What is needed> Copy out, precisely as given, the lines from the line with "In_Sn, optimal growth" to the end of the entries that follow.

Data extracted from a collection>

formula  space group  system  theory  remark  formation energy with Fermi level in mid gap [eV]
TiSn3O8  No. 71  In_Sn, optimal growth conditions for forming the defect  ML-r2SCAN with HSE06 band edges  further charges may be stable  0.6
calcium indium sulfide (CaIn2S4)  No. 66  Fe_i, optimal growth conditions for forming the defect  ML-r2SCAN with HSE06 band edges  further charges may be stable  1.1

# Approximate values from a learned model for real and hypothetical materials

With ML-DFT (r2SCAN), we obtain for Mg(TaO3)2 (Pa-3) a mh* of 3.3 mₑ.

Task answer>
TiSn3O8  No. 71  In_Sn, optimal growth conditions for forming the defect  ML-r2SCAN with HSE06 band edges  further charges may be stable  0.6
calcium indium sulfide (CaIn2S4)  No. 66  Fe_i, optimal growth conditions for forming the defect  ML-r2SCAN with HSE06 band edges  further charges may be stable  1.1

# Approximate values from a learned model for real and hypothetical materials

With ML-DFT (r2SCAN), we obtain for Mg(TaO3)2 (Pa-3) a mh* of 3.3 mₑ.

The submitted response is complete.